_WHAT YOU WILL DO_. Go through the entries below and copy each line that holds the word "monoclinic".

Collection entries
First-principles data

## clean W(110), Si atom (in F3Si; bonded to 3 F, and to W of the surface) of reacted SiF4 (split into F3Si (on W) and F (on W)), surface coverage 0.88 nm⁻²
r²SCAN+rVV10 results
remark: other products may be lower
shortest Si–F bond length: 1.58 Å
length of the longest silicon–fluorine bond: 1.66 Å
Si–W(surf) bond length: 2.48 Å
height z (z = 0 at the top heavy atom of the adsorbate-free surface): 2.2 Å

## amorphous InGaZnO4, reaction In-O + H2O → In-OH + H-O of one molecule with one In-O bond, at one 2.19 Å bond picked as typical, with the attacked In bonded to 6 O, and the leaving O to 4 In at angles of 108°, 112° and 139° to the bond
transition-state theory on r²SCAN+rVV10 results
remark: not checked against measurements; a learned potential made the glass; other bonds change too; includes the molecule's move from another atom, where it may react more easily; the attacked bond doesn't fully break; no tunnelling or back reaction
log₁₀ A (pre-exponential factor A in s⁻¹, with zero-point correction, 25 °C): 14.6
log₁₀ A (pre-exponential factor A in s⁻¹, with zero-point correction, 400 °C): 13.8
log₁₀ A (pre-exponential factor A in s⁻¹, with zero-point correction, 900 °C): 13.6

## amorphous form of Ga₂O₃, O atom (bonded to 3 Ga; 3.16 Å from the defect) at an O vacancy holding two H (charge +2; as one H on metal and a hydroxyl; the missing O was bonded to 4 Ga; nearest metals Ga at 1.8 Å, Ga at 2.1 Å, Ga at 2.2 Å, Ga at 2.4 Å and Ga at 3.3 Å)
r²SCAN results
remark: such values missed their lab check; a learned potential made the glass
¹⁷O C_Q: 5.80 MHz
EFG tensor asymmetry: 0.16

## amorphous form of In₂O₃, O atom (bonded to 4 In; 3.34 Å from the defect) at an O vacancy (charge 0; the missing O was bonded to 3 In; nearest metals In at 1.8 Å, In at 1.8 Å, In at 2.5 Å, In at 3.4 Å and In at 3.7 Å)
r²SCAN results
remark: not checked against measurements; a learned potential made the glass; with the core hole its sign may differ
initial-state O 1s core-level binding energy shift relative to the O average in the defect-free film: 0.27 eV
initial-state contribution to the O 1s binding energy shift, referenced to the same atom with no defect present: -0.11 eV

## carbon at the coincidence-lattice interface of ruthenium (0001) with the nitrogen-terminated (111) face of TiN, area per solute 1.01 nm², supercell with 16:13 surface cells, rotation angle 13.9°, in-plane strains in TiN of 0.3% and 0.3%
RPBE results
remark: the same calculation in r2SCAN missed its lab check; an idealized interface, with no sites tried inside the TiN
free-surface minus interface segregation energy per solute atom (Rice-Wang, negative = embrittling), with the solute on the TiN fracture surface: -0.60 eV

## α-cristobalite SiO₂(101) with 4.9 single Si-OH groups per nm², reaction O-MoOCl3* + H2S → O-MoOCl2(SH)* + HCl (co-reactant's ligand exchange; following O-H* + MoOCl4 → O-MoOCl3* + HCl; the grafted Mo is bonded to one O of the surface), surface supercell of 1.63 nm²
transition-state theory on rev-vdW-DF2//r²SCAN+rVV10 results
remark: r2SCAN+rVV10 missed its lab check on barriers; the products lie above the transition state
log10 of the rate coefficient in s⁻¹ for crossing the barrier out of the adsorbed state at 300 °C: 8.5
log10 of the rate coefficient in s⁻¹ for crossing the barrier out of the adsorbed state at 400 °C: 9.0

## reaction RuCl₂(CO)₃(g) → RuCl₂(CO)₂(g) + CO(g)
PBE0-D3(BJ)//ωB97X-D3(BJ) results
remark: not checked against measurements
BDE at 0 K: 1.42 eV

## gas-phase ion-pair formation e⁻ + Sn(tBu)(NMe2) → Sn(tBu)⁺ + NMe2⁻ + e⁻
B2GP-PLYP-D3(BJ)//ωB97X-D3(BJ) results
remark: not checked against measurements
0 K thermochemical limit for the reaction: 8.74 eV

## Co monomer on Mo(110) with a quarter of the first-layer atoms replaced by Al
r²SCAN+rVV10 results
remark: this method missed its lab check on metal adatoms; functionals disagree on its spin; the added element's arrangement is assumed
E_ads (vs. isolated atom, negative = bound): -4.106 eV

## P–Pt pair (neutral atoms, isolated), pair energy minus the sum of the isolated-atom energies, lowest state found
scalar-relativistic Hartree-Fock results
remark: not checked against measurements; lacks spin-orbit coupling, which matters here
interaction energy ΔE_int at 1.6 Å: 5.474 eV
interaction energy ΔE_int at 1.8 Å: 0.934 eV
interaction energy ΔE_int at 2 Å: -0.413 eV

## monoclinic zirconium(IV) oxide [P2₁/c], substitutional C on the O site next to substitutional Ge on the Zr site, charge -2, on the O site with 4 Zr at 2.15 to 2.27 Å, atom: Ge with 3 O at 1.82 to 1.93 Å and 1 C at 1.90 Å, part of the defect
PBEsol ΔSCF on r²SCAN geometries results
remark: such values missed their lab check
Ge 2p BE shift referenced to the germanium-on-zirconium defect with charge 0: -1.11 eV

## FE BaTiO₃ (tetragonal, P4mm, (001) orientation) contacted on both sides by VN(001) electrodes shorted together, 17 cation planes thick, ending in BaO, rock-salt VN strained to fit the film, abrupt single-domain model, at the interface that the polarization points toward
r²SCAN+rVV10 results
remark: not checked against measurements
height of the first electrode layer above the film's outermost cations: 2.98 Å
vertical buckling in the electrode's terminating layer at the interface: 0.44 Å
area-normalized Bader charge of the adjacent half-electrode: -1.13 e/nm²
mean Bader charge q_Bader of the film's outermost O: -1.24 e
maximum protrusion of film oxygen beyond the film's outermost cations: -0.14 Å

## 4H-SiC [P63mc], F on C's site next to a vacancy of C, 4H polytype, charge +3, C1 symmetry
r²SCAN results
defect bond length d_F-Si (shortest): 1.835 Å
net spin magnetic moment: 0 μ_B

## gaseous Al(NH2)3, name: triamidoaluminium
ωB97X-D3(BJ) results
stockholder (Hirshfeld) charge on Al: 0.60 e
partial charge carried by each NH₂ moiety in the Hirshfeld scheme: -0.20 e

## indium zinc oxide (amorphous, 1 In per 1 Zn), O atom (neighbours Zn at 1.98 Å (which has 4 O), Zn at 2.00 Å (4 O), Zn at 2.06 Å (4 O), In at 2.17 Å (5 O); 2.73 Å from the defect) at an O vacancy (charge 0; the missing O was bonded to 3 In; nearest metals In at 1.8 Å, In at 1.9 Å, In at 2.7 Å, Zn at 3.0 Å and Zn at 3.3 Å)
LAK ΔSCF on r²SCAN geometries results
remark: not checked against measurements; a learned potential made the glass
O 1s binding energy relative to the average for oxygen in the defect-free film: 0.25 eV

## the gas-phase reaction HfEt(NMe2)3 → HfH(NMe2)3 + C2H4
ωB97M-V//PBE0-D3(BJ) results
remark: not checked against measurements
one-step enthalpic barrier at 298 K: 146.5 kJ mol⁻¹
one-step activation free energy at 298 K and 1 bar: 151 kJ mol⁻¹
one-step activation free energy at 500 K and 1 bar: 153 kJ mol⁻¹
one-step activation free energy at 700 K and 1 bar: 156 kJ mol⁻¹

## Al in place of one Ni atom 3.8 Å below the Ni-terminated δ-Ni2Si(100) surface, axes b < a < c, Al relaxes off the site
rev-vdW-DF2 results
remark: a host atom moved far off its site
Al height above the topmost atoms of the clean surface: -1.75 Å
off-center displacement of Al: 2.06 Å
shortest Al–Ni distance: 2.33 Å
shortest Al–Si distance: 2.48 Å
atoms-in-molecules (AIM) charge of aluminum: 1.90 e
maximum atomic displacement d_max in the host: 1.35 Å

## SrPd₂Si₂ [I4/mmm], at the r2SCAN equilibrium geometry
LAK results
Sharvin conductance per unit area through the (001) plane: 0.631 ×10¹⁵ S/m²
Sharvin conductance per unit area through the (100) plane: 0.687 ×10¹⁵ S/m²
Sharvin conductance per unit area through the (110) plane: 0.663 ×10¹⁵ S/m²
Sharvin conductance per unit area through the (101) plane: 0.691 ×10¹⁵ S/m²
Sharvin conductance per unit area through the (111) plane: 0.678 ×10¹⁵ S/m²

## isolated slab with 5 metal-atom layers built from bulk ferroelectric Pca21 Hf₀.₅Zr₀.₅O₂ in the (010) orientation, polarization along the c axis, alternating Hf/Zr layers, bare surfaces
one-shot HSE06 on r²SCAN+rVV10 orbitals and geometries results
remark: not checked against measurements
γ_surf (mean of both faces): 1.9 J m⁻²
energy above the bulk monoclinic (P21/c) polymorph: 707.1 meV per cation
energy of the parent bulk crystal relative to the bulk monoclinic (P21/c) phase: 66.1 meV per cation

## the reaction cyclo[CH(O)CHCHCHCHCH]* → C6H6* + O* on Ru(10-11)
rev-vdW-DF2 results
remark: this method missed its lab check
activation energy from the adsorbed reactant: 0.46 eV

## AlSb [F-43m], C on Sb's site, charge -1
r²SCAN results
C–Al distance to the 4 nearest Al neighbors: 2.04 Å
radial force constant kr between C and each of its 4 nearest Al neighbours: 6.0 eV/Å²

## SnO₂ (P42/mnm) doped on the Sn site at an atomic ratio Ge/(Ge+Sn) of 6.25% (1.7×10²¹ cm⁻³), periodic dopants in charge state q = 0, undoped lattice parameters from r2SCAN, w/o SOC
HSE06 on r²SCAN geometries results
remark: not checked against measurements
valence-band shift ΔEv relative to the undoped crystal, aligned at the host cores: 0.080 eV
fraction of spectral weight preserved at the valence band edge: 97 %
germanium character of the valence band edge: 0.0 %
conduction-band shift ΔEc relative to the undoped crystal, aligned at the host cores: -0.116 eV
unfolded spectral weight of the conduction band minimum: 99 %
atom-projected weight of Ge at the conduction band edge EC: 4.3 %

## gas-phase oxidative addition Ru(PhEt) + SiH2Cl2 → Ru(SiH2Cl)(PhEt)Cl, PhEt: ethylbenzene
ωB97X-V results
Hirshfeld charge of Ru in the first reactant: 0.20 e

## Cu (copper) [Fm3̄m], freestanding 1.45-nm-thick (111)-oriented thin film, at 300 K, for charge transport in the [12̄1] direction in a slab of 7 atomic planes
PBEsol on rescaled r²SCAN geometries results
remark: not checked against measurements
width-normalized ballistic conductance: 21.2 G₀/nm
ballistic Landauer conductance per cross-sectional area G/A: 1.14 ×10¹⁵ S/m²
Sharvin conductance per unit area relative to the bulk value: 1.00
σ/σ_bulk (same constant τ): 0.967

_WRITTEN SOLUTION_.
## monoclinic zirconium(IV) oxide [P2₁/c], substitutional C on the O site next to substitutional Ge on the Zr site, charge -2, on the O site with 4 Zr at 2.15 to 2.27 Å, atom: Ge with 3 O at 1.82 to 1.93 Å and 1 C at 1.90 Å, part of the defect
energy above the bulk monoclinic (P21/c) polymorph: 707.1 meV per cation
energy of the parent bulk crystal relative to the bulk monoclinic (P21/c) phase: 66.1 meV per cation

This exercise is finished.